- _Assignment_
What you return should match the data below exactly, line for line.

- _Stored data_
+===+
crystal & system & functional & remark & result \\
\hline
gaseous c-C5H10 & name: cyclopentane & ωB97M-V without VV10//ωB97X-D3(BJ) & - & dipole moment 0.02 D; mean static electronic polarizability 8.95 Å³ \\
+===+
- _Exercise solution_
crystal & system & functional & remark & result \\
\hline
gaseous c-C5H10 & name: cyclopentane & ωB97M-V without VV10//ωB97X-D3(BJ) & - & dipole moment 0.02 D; mean static electronic polarizability 8.95 Å³ \\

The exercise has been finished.